The task: Lines holding the string "weakly" are the ones to copy from this listing.

---+---

Within PBE0-D3(BJ)/SMD//B3LYP-D4, the aqueous reaction HF + SiF2(OH)(CH2SiH3) → SiH3(CH3) + SiF3(OH) (undissociated molecules at 1 mol/L in pure water, no explicit solvent) (remark: checked against only a few measurements; the continuum hydrates HF too weakly) is found to have a free energy of reaction ΔG_r (T = 25 °C) of -102.5 kJ/mol.
the aqueous reaction H2O2 + Si(GeH3)4 → H2O + Si(GeH3)3(OGeH3) (undissociated molecules at 1 mol/L in pure water, no explicit solvent) was studied in r²SCAN-D4/SMD//B3LYP-D4 (remark: checked against only a few measurements), where its free energy of reaction ΔG_r (T = 25 °C) equals -389.2 kJ/mol.
Within PBE0-D3(BJ)/SMD//B3LYP-D4, the H₂O + SiHCl(SiH₃)₂ reaction yielding HCl + SiH(OH)(SiH₃)₂ in water (non-ionized species at 1 mol·L⁻¹ in pure water, solvent not modeled explicitly) (remark: checked against only a few measurements) is found to have a free energy of reaction ΔG_r (T = 25 °C) of 21.3 kJ/mol.
Within r²SCAN-D4/SMD//B3LYP-D4, the aqueous reaction H2O2 + H10OSi5 (SMILES O[SiH]1[SiH2][SiH2][SiH2][SiH2]1) → H2O + H10O2Si5 (SMILES O[SiH]1O[SiH2][SiH2][SiH2][SiH2]1) (non-ionized species at 1 mol·L⁻¹ in pure water, solvent not modeled explicitly) (remark: checked against only a few measurements) is found to have a free energy of reaction ΔG_r (T = 25 °C) of -512.8 kJ/mol.
Within DLPNO-CCSD(T)/CBS//B3LYP-D4 plus ωB97M-V/SMD solvation, the aqueous reaction NH3 + SiH2(SiH3)2 → SiH2(NH2)(SiH3) + SiH4 (undissociated molecules at 1 mol/L in pure water, no explicit solvent) (remark: checked against only a few measurements) is found to have a free energy of reaction ΔG_r (T = 25 °C) of -27.5 kJ/mol.
the H₂O₂ + SiH(SiH₃)₂(OSiH₃) reaction yielding H₂O + SiH(SiH₃)(OSiH₃)₂ in water (non-ionized species at 1 mol·L⁻¹ in pure water, solvent not modeled explicitly) was studied in ωB97M-V/C-PCM//B3LYP-D4 (remark: checked against only a few measurements), where its free energy of reaction ΔG_r (T = 25 °C) equals -530.3 kJ/mol.
Within DLPNO-CCSD(T)/CBS//B3LYP-D4 plus ωB97M-V/SMD solvation, the HF + Ge(SiH₃)₃(OSiH₃) reaction yielding GeF(SiH₃)₂(OSiH₃) + SiH₄ in water (non-ionized species at 1 mol·L⁻¹ in pure water, solvent not modeled explicitly) (remark: checked against only a few measurements; the continuum hydrates HF too weakly) is found to have a free energy of reaction ΔG_r (T = 25 °C) of -43.5 kJ/mol.
the SiHF₂(GeH₃) + H₂O reaction yielding SiF₂(OH)(GeH₃) + H₂ in water (non-ionized species at 1 mol·L⁻¹ in pure water, solvent not modeled explicitly) was studied in r²SCAN-D4/SMD//B3LYP-D4 (remark: checked against only a few measurements), where its free energy of reaction ΔG_r (T = 25 °C) equals -100.0 kJ/mol.
the formation of Ta(O)(OH)₂(ONH₂) and Ta(O)(OH)₃ from NH₂OH and Ta(O)(OH)₂(OTa(O)(OH)₂) in an aqueous medium (non-ionized species at 1 mol·L⁻¹ in pure water, solvent not modeled explicitly) was studied in DLPNO-CCSD(T)/CBS//B3LYP-D4 plus ωB97M-V/SMD solvation (remark: checked against only a few measurements), where its free energy of reaction ΔG_r (T = 25 °C) equals -8.4 kJ/mol.
the HOCl + SiH(SiH₃)₃ reaction yielding HCl + SiH(SiH₃)₂(OSiH₃) in water (non-ionized species at 1 mol·L⁻¹ in pure water, solvent not modeled explicitly) was studied in DLPNO-CCSD(T)/CBS//B3LYP-D4 plus ωB97M-V/SMD solvation (remark: checked against only a few measurements), where its free energy of reaction ΔG_r (T = 25 °C) equals -395.2 kJ/mol.
Within DLPNO-CCSD(T)/CBS//B3LYP-D4 plus ωB97M-V/SMD solvation, the CH₃C(O)OOH + SiF₂(SiH₃)₂ reaction yielding CH₃COOH + SiF₂(SiH₃)(OSiH₃) in water (non-ionized species at 1 mol·L⁻¹ in pure water, solvent not modeled explicitly) (remark: checked against only a few measurements) is found to have a free energy of reaction ΔG_r (T = 25 °C) of -561.4 kJ/mol.
the formation of Ti(OH)₃(NH₂) and Ti(OH)₄ from H₂O and Ti(OH)₃(NHTi(OH)₃) in an aqueous medium (non-ionized species at 1 mol·L⁻¹ in pure water, solvent not modeled explicitly) was studied in ωB97M-V/SMD//B3LYP-D4 (remark: checked against only a few measurements), where its free energy of reaction ΔG_r (T = 25 °C) equals -76.1 kJ/mol and its change in electronic energy on reaction equals -48.1 kJ/mol.
the H₂O + Ge(OH)₂(SiH₃)₂ reaction yielding Ge(OH)₃(SiH₃) + SiH₄ in water (non-ionized species at 1 mol·L⁻¹ in pure water, solvent not modeled explicitly) was studied in ωB97M-V/SMD//B3LYP-D4 (remark: checked against only a few measurements), where its free energy of reaction ΔG_r (T = 25 °C) equals -41.9 kJ/mol and its change in electronic energy on reaction equals -25.1 kJ/mol.
the H₂O + SiH(OH)₂(GeH₃) reaction yielding Si(OH)₃(GeH₃) + H₂ in water (non-ionized species at 1 mol·L⁻¹ in pure water, solvent not modeled explicitly) was studied in ωB97M-V/SMD//B3LYP-D4 (remark: checked against only a few measurements), where its free energy of reaction ΔG_r (T = 25 °C) equals -90.4 kJ/mol and its change in electronic energy on reaction equals -77.1 kJ/mol.
Within DLPNO-CCSD(T)/CBS//B3LYP-D4 plus ωB97M-V/SMD solvation, the aqueous reaction HOOCCOOH + Hf(OH)3(OHf(OH)3) → Hf(OH)3(OC(O)(C(O)(OH))) + Hf(OH)4 (non-ionized species at 1 mol·L⁻¹ in pure water, solvent not modeled explicitly) (remark: checked against only a few measurements) is found to have a free energy of reaction ΔG_r (T = 25 °C) of 4.8 kJ/mol.
Within r²SCAN-D4/SMD//B3LYP-D4, the NH₂OH + Si(OH)₃(OSiF₃) reaction yielding SiF₃(ONH₂) + Si(OH)₄ in water (non-ionized species at 1 mol·L⁻¹ in pure water, solvent not modeled explicitly) (remark: checked against only a few measurements) is found to have a free energy of reaction ΔG_r (T = 25 °C) of 16.4 kJ/mol.
the CH₃C(O)OOH + GeH(OH)(GeH₃)₂ reaction yielding CH₃COOH + Ge(OH)₂(GeH₃)₂ in water (non-ionized species at 1 mol·L⁻¹ in pure water, solvent not modeled explicitly) was studied in LC-ωPBE-D3(BJ)/SMD//B3LYP-D4 (remark: checked against only a few measurements), where its free energy of reaction ΔG_r (T = 25 °C) equals -380.5 kJ/mol.
the CH₃C(O)OOH + GeH₂F(SiH₃) reaction yielding CH₃COOH + GeHF(OH)(SiH₃) in water (non-ionized species at 1 mol·L⁻¹ in pure water, solvent not modeled explicitly) was studied in ωB97M-V/SMD//B3LYP-D4 (remark: checked against only a few measurements), where its free energy of reaction ΔG_r (T = 25 °C) equals -381.0 kJ/mol and its change in electronic energy on reaction equals -387.5 kJ/mol.
Within ωB97M-V/SMD//B3LYP-D4, the CH₃C(O)OOH + SiH(OH)(NH₂)(SiH₃) reaction yielding CH₃COOH + Si(OH)₂(NH₂)(SiH₃) in water (non-ionized species at 1 mol·L⁻¹ in pure water, solvent not modeled explicitly) (remark: checked against only a few measurements) is found to have a free energy of reaction ΔG_r (T = 25 °C) of -447.1 kJ/mol and a change in electronic energy on reaction of -456.3 kJ/mol.
Within ωB97M-V/C-PCM//B3LYP-D4, the transformation of Mo(O)₂(OH)(OMo(O)₂(OH)) into Mo(O)₂(OH)(OC(O)(CH₃)) by aqueous CH₃COOH with release of Mo(O)₂(OH)₂ (non-ionized species at 1 mol·L⁻¹ in pure water, solvent not modeled explicitly) (remark: checked against only a few measurements) is found to have a free energy of reaction ΔG_r (T = 25 °C) of 27.7 kJ/mol.
Within DLPNO-CCSD(T)/CBS//B3LYP-D4 plus ωB97M-V/SMD solvation, the aqueous reaction H3PO4 + Si(OH)4 → H2O + Si(OH)3(OP(O)(OH)2) (undissociated molecules at 1 mol/L in pure water, no explicit solvent) (remark: checked against only a few measurements) is found to have a free energy of reaction ΔG_r (T = 25 °C) of 5.8 kJ/mol.
the HF + Si(OH)₃(OBF₂) reaction yielding BF₃ + Si(OH)₄ in water (non-ionized species at 1 mol·L⁻¹ in pure water, solvent not modeled explicitly) was studied in LC-ωPBE-D3(BJ)/SMD//B3LYP-D4 (remark: ωB97M-V favors borates' fluorination far too much, to judge by measurements; the continuum hydrates HF too weakly), where its free energy of reaction ΔG_r (T = 25 °C) equals -10.8 kJ/mol.
Within PBE0-D3(BJ)/SMD//B3LYP-D4, the Cl₂ + SiF₂(SiH₃)₂ reaction yielding SiF₂Cl(SiH₃) + SiH₃Cl in water (non-ionized species at 1 mol·L⁻¹ in pure water, solvent not modeled explicitly) (remark: checked against only a few measurements) is found to have a free energy of reaction ΔG_r (T = 25 °C) of -370.2 kJ/mol.
the NH₂OH + SiF(NH₂)₂(NHSiH₃) reaction yielding SiF(NH₂)₂(ONH₂) + SiH₃(NH₂) in water (non-ionized species at 1 mol·L⁻¹ in pure water, solvent not modeled explicitly) was studied in ωB97M-V/SMD//B3LYP-D4 (remark: checked against only a few measurements), where its free energy of reaction ΔG_r (T = 25 °C) equals -25.5 kJ/mol and its change in electronic energy on reaction equals -21.8 kJ/mol.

---+---

Result of the exercise:
Within PBE0-D3(BJ)/SMD//B3LYP-D4, the aqueous reaction HF + SiF2(OH)(CH2SiH3) → SiH3(CH3) + SiF3(OH) (undissociated molecules at 1 mol/L in pure water, no explicit solvent) (remark: checked against only a few measurements; the continuum hydrates HF too weakly) is found to have a free energy of reaction ΔG_r (T = 25 °C) of -102.5 kJ/mol.
Within DLPNO-CCSD(T)/CBS//B3LYP-D4 plus ωB97M-V/SMD solvation, the HF + Ge(SiH₃)₃(OSiH₃) reaction yielding GeF(SiH₃)₂(OSiH₃) + SiH₄ in water (non-ionized species at 1 mol·L⁻¹ in pure water, solvent not modeled explicitly) (remark: checked against only a few measurements; the continuum hydrates HF too weakly) is found to have a free energy of reaction ΔG_r (T = 25 °C) of -43.5 kJ/mol.
the HF + Si(OH)₃(OBF₂) reaction yielding BF₃ + Si(OH)₄ in water (non-ionized species at 1 mol·L⁻¹ in pure water, solvent not modeled explicitly) was studied in LC-ωPBE-D3(BJ)/SMD//B3LYP-D4 (remark: ωB97M-V favors borates' fluorination far too much, to judge by measurements; the continuum hydrates HF too weakly), where its free energy of reaction ΔG_r (T = 25 °C) equals -10.8 kJ/mol.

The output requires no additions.